Exercise brief: The expected answer is every line of the material, reproduced exactly.

The data:
>>>>>

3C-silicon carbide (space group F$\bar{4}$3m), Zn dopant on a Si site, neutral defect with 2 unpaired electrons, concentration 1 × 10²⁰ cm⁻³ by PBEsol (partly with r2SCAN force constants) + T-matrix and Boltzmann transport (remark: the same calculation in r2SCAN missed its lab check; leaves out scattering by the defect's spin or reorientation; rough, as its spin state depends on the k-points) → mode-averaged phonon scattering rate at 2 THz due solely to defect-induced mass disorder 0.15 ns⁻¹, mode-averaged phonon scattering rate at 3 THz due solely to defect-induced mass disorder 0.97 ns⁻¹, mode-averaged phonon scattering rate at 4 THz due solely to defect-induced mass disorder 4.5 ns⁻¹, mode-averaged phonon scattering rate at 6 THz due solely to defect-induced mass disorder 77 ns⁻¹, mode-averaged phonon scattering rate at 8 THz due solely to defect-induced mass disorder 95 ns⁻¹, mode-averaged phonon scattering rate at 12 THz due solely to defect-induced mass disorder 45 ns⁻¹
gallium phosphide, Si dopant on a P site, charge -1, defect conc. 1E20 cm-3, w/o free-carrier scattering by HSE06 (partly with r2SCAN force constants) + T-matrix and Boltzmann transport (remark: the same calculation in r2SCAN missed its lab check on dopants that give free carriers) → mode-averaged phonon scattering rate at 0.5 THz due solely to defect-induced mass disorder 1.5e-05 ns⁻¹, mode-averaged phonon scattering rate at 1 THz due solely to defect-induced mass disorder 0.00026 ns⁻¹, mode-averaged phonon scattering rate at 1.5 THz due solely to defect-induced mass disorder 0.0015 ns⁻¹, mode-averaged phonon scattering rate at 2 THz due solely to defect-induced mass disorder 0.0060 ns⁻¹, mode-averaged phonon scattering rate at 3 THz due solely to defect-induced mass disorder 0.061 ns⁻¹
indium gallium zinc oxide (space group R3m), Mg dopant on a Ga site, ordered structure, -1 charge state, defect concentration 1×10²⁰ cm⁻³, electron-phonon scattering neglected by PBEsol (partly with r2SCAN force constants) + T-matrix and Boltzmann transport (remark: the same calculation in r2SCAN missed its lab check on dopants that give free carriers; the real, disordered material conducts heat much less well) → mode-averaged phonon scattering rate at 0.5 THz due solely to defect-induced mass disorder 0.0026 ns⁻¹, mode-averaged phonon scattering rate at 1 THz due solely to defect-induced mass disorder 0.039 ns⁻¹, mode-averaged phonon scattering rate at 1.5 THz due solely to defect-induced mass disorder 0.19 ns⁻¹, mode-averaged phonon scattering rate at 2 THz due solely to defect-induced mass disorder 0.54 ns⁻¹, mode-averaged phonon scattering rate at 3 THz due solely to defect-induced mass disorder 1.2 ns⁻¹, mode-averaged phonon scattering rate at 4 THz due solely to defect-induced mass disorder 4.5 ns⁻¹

<<<<<

Solved exercise:
3C-silicon carbide (space group F$\bar{4}$3m), Zn dopant on a Si site, neutral defect with 2 unpaired electrons, concentration 1 × 10²⁰ cm⁻³ by PBEsol (partly with r2SCAN force constants) + T-matrix and Boltzmann transport (remark: the same calculation in r2SCAN missed its lab check; leaves out scattering by the defect's spin or reorientation; rough, as its spin state depends on the k-points) → mode-averaged phonon scattering rate at 2 THz due solely to defect-induced mass disorder 0.15 ns⁻¹, mode-averaged phonon scattering rate at 3 THz due solely to defect-induced mass disorder 0.97 ns⁻¹, mode-averaged phonon scattering rate at 4 THz due solely to defect-induced mass disorder 4.5 ns⁻¹, mode-averaged phonon scattering rate at 6 THz due solely to defect-induced mass disorder 77 ns⁻¹, mode-averaged phonon scattering rate at 8 THz due solely to defect-induced mass disorder 95 ns⁻¹, mode-averaged phonon scattering rate at 12 THz due solely to defect-induced mass disorder 45 ns⁻¹
gallium phosphide, Si dopant on a P site, charge -1, defect conc. 1E20 cm-3, w/o free-carrier scattering by HSE06 (partly with r2SCAN force constants) + T-matrix and Boltzmann transport (remark: the same calculation in r2SCAN missed its lab check on dopants that give free carriers) → mode-averaged phonon scattering rate at 0.5 THz due solely to defect-induced mass disorder 1.5e-05 ns⁻¹, mode-averaged phonon scattering rate at 1 THz due solely to defect-induced mass disorder 0.00026 ns⁻¹, mode-averaged phonon scattering rate at 1.5 THz due solely to defect-induced mass disorder 0.0015 ns⁻¹, mode-averaged phonon scattering rate at 2 THz due solely to defect-induced mass disorder 0.0060 ns⁻¹, mode-averaged phonon scattering rate at 3 THz due solely to defect-induced mass disorder 0.061 ns⁻¹
indium gallium zinc oxide (space group R3m), Mg dopant on a Ga site, ordered structure, -1 charge state, defect concentration 1×10²⁰ cm⁻³, electron-phonon scattering neglected by PBEsol (partly with r2SCAN force constants) + T-matrix and Boltzmann transport (remark: the same calculation in r2SCAN missed its lab check on dopants that give free carriers; the real, disordered material conducts heat much less well) → mode-averaged phonon scattering rate at 0.5 THz due solely to defect-induced mass disorder 0.0026 ns⁻¹, mode-averaged phonon scattering rate at 1 THz due solely to defect-induced mass disorder 0.039 ns⁻¹, mode-averaged phonon scattering rate at 1.5 THz due solely to defect-induced mass disorder 0.19 ns⁻¹, mode-averaged phonon scattering rate at 2 THz due solely to defect-induced mass disorder 0.54 ns⁻¹, mode-averaged phonon scattering rate at 3 THz due solely to defect-induced mass disorder 1.2 ns⁻¹, mode-averaged phonon scattering rate at 4 THz due solely to defect-induced mass disorder 4.5 ns⁻¹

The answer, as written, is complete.